» **Problem**: Run through the records and, wherever a line holds the word "constant", return that line.

» **Data to process**:
# Learned estimates of DFT results for known or invented materials

## rhombohedral InF3(01-12) with a cubic Cu(110) overlayer
ML-r2SCAN+rVV10 results
shortest distance across: 1.96 Å

## cubic MgSe(100) with an orthorhombic BaI2(100) overlayer
ML-r2SCAN+rVV10 results
shortest distance across: 3.02 Å

## F-43m GaN(110) on R-3m SrCN2(01-12)
ML-r2SCAN+rVV10 results
shortest distance across: 2.05 Å

## rhombohedral RbLuSe2(0001) with a cubic Ti3AlC(100) overlayer
ML-r2SCAN+rVV10 results
shortest distance across: 3.53 Å

## hexagonal Na3P(0001) with a hexagonal BeO(10-10) overlayer, lattice match 2
ML-r2SCAN+rVV10 results
shortest distance across: 2.26 Å

## rhombohedral Bi2Te3(0001) with an orthorhombic Nb5B6(010) overlayer
ML-r2SCAN+rVV10 results
shortest distance across: 2.70 Å

## P4/nmm TaMoN(001) on I4/mcm KN3(100)
ML-r2SCAN+rVV10 results
shortest distance across: 2.30 Å

## cubic BP(100) with a cubic InTe(111) overlayer
ML-r2SCAN+rVV10 results
shortest distance across: 2.39 Å

## orthorhombic AlGaN2(010) [wurtzite (10-10)] with a rhombohedral Ca2AsI(0001) overlayer
ML-r2SCAN+rVV10 results
shortest distance across: 2.95 Å

## cubic Mo(110) with a cubic YbHg(110) overlayer
ML-r2SCAN+rVV10 results
shortest distance across: 2.85 Å

## orthorhombic BaTiO3(010) with a hexagonal Os(0001) overlayer
ML-r2SCAN+rVV10 results
shortest distance across: 2.03 Å

## tetragonal CuGaS2(101) with a hexagonal Mg(0001) overlayer
ML-r2SCAN+rVV10 results
shortest distance across: 2.42 Å

## P-3m1 HfTe2(0001) on I4/mmm Bi2O2Se(101)
ML-r2SCAN+rVV10 results
shortest distance across: 3.39 Å

## cubic AlAs(110) with a cubic Li3NbO4(100) overlayer
ML-r2SCAN+rVV10 results
shortest distance across: 1.82 Å

## tetragonal LaOF(001) with a hexagonal Co(0001) overlayer
ML-r2SCAN+rVV10 results
shortest distance across: 2.07 Å

## tetragonal LaSF(001) with a tetragonal NbRu(101) overlayer
ML-r2SCAN+rVV10 results
shortest distance across: 2.44 Å

## cubic BeS(110) with a tetragonal Cu2ZnGeTe4(001) overlayer
ML-r2SCAN+rVV10 results
shortest distance across: 2.33 Å

## cubic Cu(111) with a cubic TiC(100) overlayer, lattice match 3
ML-r2SCAN+rVV10 results
shortest distance across: 2.03 Å

## SiO2(001) (P4_12_12) with a tetragonal PrOBr(001) overlayer
ML-r2SCAN+rVV10 results
shortest distance across: 2.23 Å

## hexagonal InGaO3(11-20) with an orthorhombic MgTi2O5(023) overlayer
ML-r2SCAN+rVV10 results
shortest distance across: 1.88 Å

## tetragonal SrZnF4(001) with a cubic Y3Al5O12(110) overlayer
ML-r2SCAN+rVV10 results
shortest distance across: 1.74 Å

## cubic AlP(110) with a cubic CuS2(110) overlayer
ML-r2SCAN+rVV10 results
shortest distance across: 2.18 Å

## P6/mmm AlB2(10-12) on Pnma YAlO3(110), fit 2
ML-r2SCAN+rVV10 results
shortest distance across: 1.68 Å

## P63/mmc Ta3AlC2(0001) on Ama2 Sr2SnS4(010)
ML-r2SCAN+rVV10 results
shortest distance across: 2.44 Å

{"formula": "Ag2BaGeTeS3", "sg": "P1, #1", "xc": "ML-r2SCAN+rVV10", "m_h* [mₑ]": 0.4}
{"formula": "Nb3Sr5O12F", "sg": "P63/m, #176", "case": "missing F atom (VF)", "xc": "ML-DD-RSH-CAM", "remark": "further charges may be stable", "(+1/0) defect level above the top of the valence band [eV]": 6.0}
{"formula": "Ba2Mg2Sb2Te", "sg": "R-3m", "case": "(01-15) surface", "xc": "ML-r2SCAN+rVV10", "IP [eV]": 4.0}
{"formula": "Rb3SiNO3F6", "sg": "P63/mmc, #194", "xc": "ML-HSE06", "estimated band gap [eV]": 5.4}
Predictions of a model fitted to DFT for real and hypothetical materials.

hexagonal W₃In₂AlTa₆Se₁₈ (space group P6̄)
functional: ML-optB88-vdW
predicted band gap: 0.0 eV

tetragonal OsO₂Br₂ (space group I4/mmm), (114) facet
functional: ML-RPBE
DFT (RPBE) adsorption energy for C*: 4.1 eV

Cmcm CaSO4(001) on Fd-3m CoAl2O4(110)
functional: ML-r2SCAN+rVV10 with HSE06 band edges
valence band step from CoAl₂O₄ to CaSO₄: -2.1 eV

Ag3Se4Cl (space group R3m)
functional: ML-r2SCAN+rVV10
remark: without LO-TO splitting
highest Γ-point phonon frequency: 263 cm-1

hexagonal Pt₆Zn₁₅Al₁₃Sr₇ (space group P6̄m2)
functional: ML-r²SCAN
intraband plasma frequency: 3.6 eV

Zn3UN4 (space group Cmmm)
functional: ML-r²SCAN
ΔEf: -0.5 eV per atom

tetragonal Ag₄ZnMg₄K₃F₁₇ (space group I4̄)
functional: ML-r²SCAN
low-frequency dielectric constant: 11

ScIn2 (space group C2/c)
functional: ML-r²SCAN
intraband plasma frequency: 4.0 eV

In₀.₃₁₂₅Al₀.₆₈₇₅As₀.₅₆₂₅P₀.₄₃₇₅/InGaP (93.75% In) interface, (110) orientation, at the in-plane lattice constant of GaAs
functional: ML-HSE06 with spin–orbit coupling
remark: this method failed a lab check
valence band step from In₀.₉₃₇₅Ga₀.₀₆₂₅P to In₀.₃₁₂₅Al₀.₆₈₇₅As₀.₅₆₂₅P₀.₄₃₇₅: -0.2 eV

(Nb,Sn)Ox-inserted amorphous SiO₂/HfO₂ (inserted cations: 50% Nb, 50% Sn)
functional: ML-r²SCAN
remark: a learned potential made the glass; this method failed a lab check; the HfO2 is largely crystalline
change in threshold voltage: -0.16 V

monolayer WS2 on Nb(100)
functional: ML-r2SCAN+rVV10 with HSE06 band edges
remark: this method failed a lab check
n-type Schottky barrier: 0.7 eV

LaAl₀.₅Lu₀.₅O₃/Sr₀.₅Pb₀.₅SnO₃ interface, (001) orientation, at the in-plane lattice constant of Ba₀.₅Sr₀.₅HfO₃
functional: an ML model of a dielectric-dependent hybrid with spin–orbit coupling
remark: this method failed a lab check
valence band step from Sr₀.₅Pb₀.₅SnO₃ to LaAl₀.₅Lu₀.₅O₃: -0.1 eV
# A fitted model's guesses for possibly hypothetical materials

an ML model of the study of a defect (r²SCAN, against HSE06's band edges) run on SrPbSeIF (space group P4/nmm), lithium in an interstitial position (remark: further charges may be stable) finished: defect formation energy at mid-gap under the most favorable growth conditions = 0.69 eV
ML-HSE06 + SOC run on CdS–GaAs₁₋ₓSbₓ (x = 0.125) heterointerface grown on In₀.₁₂₅Al₀.₈₇₅As(001) (remark: this method failed a lab check) finished: VBM of CdS relative to GaAs₀.₈₇₅Sb₀.₁₂₅ = -1.53 eV
ML-r2SCAN run on ruthenium containing dissolved bromine at 600 kelvin finished: grain-boundary segregation free energy ΔG_seg = -1.58 eV
ML-HSE06 + SOC run on In₀.₆₂₅Al₀.₃₇₅As₀.₆₈₇₅P₀.₃₁₂₅–Ge heterointerface grown on Si₀.₂₅Ge₀.₇₅(110) (remark: this method failed a lab check) finished: VBM of In₀.₆₂₅Al₀.₃₇₅As₀.₆₈₇₅P₀.₃₁₂₅ relative to Ge = -0.67 eV
ML-r2SCAN run on Ru2Ge3 (space group P-4c2), at 300 K finished: phonon thermal conductivity of the isotopically pure crystal = 3.00 W m-1 K-1
ML-r2SCAN run on LiPa₃O₈ (space group I4/mmm), 300 K finished: phonon thermal conductivity of the isotopically pure crystal = 5.1 W m-1 K-1
ML-r2SCAN run on PdRu₂ (space group Cmcm), neutral missing palladium atom, μ_Pd at the Pd-rich limit finished: ΔEf = 1.82 eV
ML-r²SCAN+rVV10 run on Nb₂O₅(110)/Zr(0001) interface (remark: this method failed a lab check) finished: work of interfacial separation per unit area = 3.38 J m-2
ML-r²SCAN with hybrid band edges run on a-Ba₀.₈Be₀.₂O on a GaN substrate (remark: a learned potential made the glass; this method failed a lab check) finished: conduction band offset (CBO, barrier for electrons) = 0.93 eV
ML-r²SCAN with hybrid band edges run on a-Er₀.₇Al₀.₃O₀.₉₁N₀.₃₉ on a GaP substrate (remark: a learned potential made the glass; this method failed a lab check; 4f levels left out) finished: conduction band offset (CBO, barrier for electrons) = 1.01 eV
ML-r2SCAN run on Pt₅SSb (space group Immm) finished: unscreened plasma frequency = 3.81 eV
ML-r²SCAN+rVV10 run on amorphous In29Sn25Al23Zr23 oxide (remark: a learned potential made the glass) finished: density = 5.74 g/cm3
ML-r²SCAN and HSE06 run on Li₆InRuS₄O₆ (space group Pnma) finished: ε(0) = 8.7
ML-HSE06 + SOC run on In0.5625Al0.125Ga0.3125As/In0.25Al0.6875Ga0.0625As0.5625Sb0.4375 on GaP(110) (remark: this method failed a lab check) finished: VBM of In₀.₅₆₂₅Al₀.₁₂₅Ga₀.₃₁₂₅As relative to In₀.₂₅Al₀.₆₈₇₅Ga₀.₀₆₂₅As₀.₅₆₂₅Sb₀.₄₃₇₅ = -0.28 eV
ML-r2SCAN run on PdTeSe (space group Pmn21) finished: unscreened plasma frequency = 3.91 eV
ML-r²SCAN+rVV10 with HSE06 band edges run on IrTe₂–1L-MoSe₂ interface (remark: this method failed a lab check) finished: Schottky barrier height for electrons = 0.98 eV
ML-HSE06 run on Li4Hf2SiC2O12 (space group P21/c) finished: estimated Eg = 6.43 eV
ML-r2SCAN run on Mo₃GaSi₅ (space group Fdd2) finished: estimated Eg = 0.00 eV
ML-r²SCAN+rVV10 with HSE06 band edges run on Pnma BiCuS2(100) on P4mm PbTiO3(100) finished: VBM of BiCuS₂ relative to PbTiO₃ = 1.14 eV
ML-r2SCAN run on Nb, single lanthanum impurity atom finished: solution energy E_sol (elemental solute reference) = 2.02 eV
ML-r²SCAN+rVV10 run on non-crystalline Ti₃₀Hf₃.₃O₆₆.₇ (remark: a learned potential made the glass) finished: formation energy per atom (E_form) = -3.35 eV/atom
ML-r2SCAN run on ScRh on a Ga₂AsP(001) substrate finished: interface energy = 0.49 J m-2
ML-r2SCAN run on Ba2La2O5 (space group Pbam) finished: shear modulus = 31.4 GPa
ML-r2SCAN run on Zr3MnSb7 (space group Pnma) finished: shear modulus = 50 GPa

» **Exercise response**:
low-frequency dielectric constant: 11
In₀.₃₁₂₅Al₀.₆₈₇₅As₀.₅₆₂₅P₀.₄₃₇₅/InGaP (93.75% In) interface, (110) orientation, at the in-plane lattice constant of GaAs
LaAl₀.₅Lu₀.₅O₃/Sr₀.₅Pb₀.₅SnO₃ interface, (001) orientation, at the in-plane lattice constant of Ba₀.₅Sr₀.₅HfO₃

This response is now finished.